:: Task goal ::
From the entries, copy out every line in which the word "phase" is found.
--- Dataset content Enclosed Below ---
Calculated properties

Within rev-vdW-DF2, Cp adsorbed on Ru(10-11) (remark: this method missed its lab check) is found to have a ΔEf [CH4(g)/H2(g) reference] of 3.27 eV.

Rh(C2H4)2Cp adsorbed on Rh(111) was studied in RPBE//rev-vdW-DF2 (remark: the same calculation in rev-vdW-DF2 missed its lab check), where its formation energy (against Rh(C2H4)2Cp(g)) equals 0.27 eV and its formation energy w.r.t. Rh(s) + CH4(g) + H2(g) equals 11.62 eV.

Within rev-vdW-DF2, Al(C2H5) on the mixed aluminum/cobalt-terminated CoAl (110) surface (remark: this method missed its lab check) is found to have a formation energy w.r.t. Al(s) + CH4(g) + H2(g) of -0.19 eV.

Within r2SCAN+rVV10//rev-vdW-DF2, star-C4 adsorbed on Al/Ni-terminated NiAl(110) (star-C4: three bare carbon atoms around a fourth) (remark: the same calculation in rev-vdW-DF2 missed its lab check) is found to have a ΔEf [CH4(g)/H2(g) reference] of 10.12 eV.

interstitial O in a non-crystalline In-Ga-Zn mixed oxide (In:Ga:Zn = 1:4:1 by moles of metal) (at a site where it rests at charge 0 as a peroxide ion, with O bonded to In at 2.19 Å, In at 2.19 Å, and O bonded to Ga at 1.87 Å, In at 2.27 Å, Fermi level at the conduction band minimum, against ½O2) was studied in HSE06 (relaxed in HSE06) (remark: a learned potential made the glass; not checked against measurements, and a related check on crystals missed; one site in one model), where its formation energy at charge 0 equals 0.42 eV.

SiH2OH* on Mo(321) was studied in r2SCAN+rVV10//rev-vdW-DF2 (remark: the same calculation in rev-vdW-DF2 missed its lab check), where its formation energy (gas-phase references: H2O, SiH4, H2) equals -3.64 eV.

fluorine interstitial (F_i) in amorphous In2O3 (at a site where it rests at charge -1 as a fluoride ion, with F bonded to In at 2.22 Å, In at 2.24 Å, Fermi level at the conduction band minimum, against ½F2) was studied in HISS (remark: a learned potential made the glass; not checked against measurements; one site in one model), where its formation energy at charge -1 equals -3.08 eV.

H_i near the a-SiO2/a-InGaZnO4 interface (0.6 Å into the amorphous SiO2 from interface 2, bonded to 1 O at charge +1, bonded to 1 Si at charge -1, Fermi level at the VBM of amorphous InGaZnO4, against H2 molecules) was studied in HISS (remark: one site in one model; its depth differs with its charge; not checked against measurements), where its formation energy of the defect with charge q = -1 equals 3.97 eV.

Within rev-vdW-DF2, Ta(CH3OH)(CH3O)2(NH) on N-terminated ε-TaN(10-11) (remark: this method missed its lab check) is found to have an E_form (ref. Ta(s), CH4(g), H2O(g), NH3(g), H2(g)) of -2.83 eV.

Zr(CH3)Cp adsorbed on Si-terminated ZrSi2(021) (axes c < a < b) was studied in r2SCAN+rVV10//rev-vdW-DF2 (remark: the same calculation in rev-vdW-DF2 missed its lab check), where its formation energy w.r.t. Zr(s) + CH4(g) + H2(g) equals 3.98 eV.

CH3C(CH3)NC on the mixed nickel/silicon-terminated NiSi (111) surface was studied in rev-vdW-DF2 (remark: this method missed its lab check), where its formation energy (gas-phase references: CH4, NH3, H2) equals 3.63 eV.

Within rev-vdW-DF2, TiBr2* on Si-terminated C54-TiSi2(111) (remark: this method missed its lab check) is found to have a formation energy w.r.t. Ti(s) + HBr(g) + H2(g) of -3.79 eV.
--- End of Enclosed Dataset content ---
:: Worked solution ::
SiH2OH* on Mo(321) was studied in r2SCAN+rVV10//rev-vdW-DF2 (remark: the same calculation in rev-vdW-DF2 missed its lab check), where its formation energy (gas-phase references: H2O, SiH4, H2) equals -3.64 eV.
CH3C(CH3)NC on the mixed nickel/silicon-terminated NiSi (111) surface was studied in rev-vdW-DF2 (remark: this method missed its lab check), where its formation energy (gas-phase references: CH4, NH3, H2) equals 3.63 eV.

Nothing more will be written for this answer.